Exercise goal -> Please count how many lines below contain the word "r²SCAN" and reply with only that number.

*** Block opens ***

Computed values

compound; space group; system; theory; result
YAg2B2C; I4/mmm; -; LAK; theoretical bandgap energy 0.00 eV
Si5 Sn1; No. 36; -; LDA; ΔE_f 0.19 eV atom⁻¹
ordered Sn₀.₃₁₂₅Ge₀.₆₈₇₅; No. 6; under biaxial strain of +1.6% in the (001) plane; r²SCAN; volume per atom 27.3 Å³ per atom
Al1 Bi1 O6 Sr2; No. 225; at 6 GPa; r²SCAN; "unit-cell edge length a 7.860 Å; ρ_calc 6.937 g/cm³; average nearest-neighbour interatomic distance 2.078 Å"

*** Block closes ***

Written reply -> 2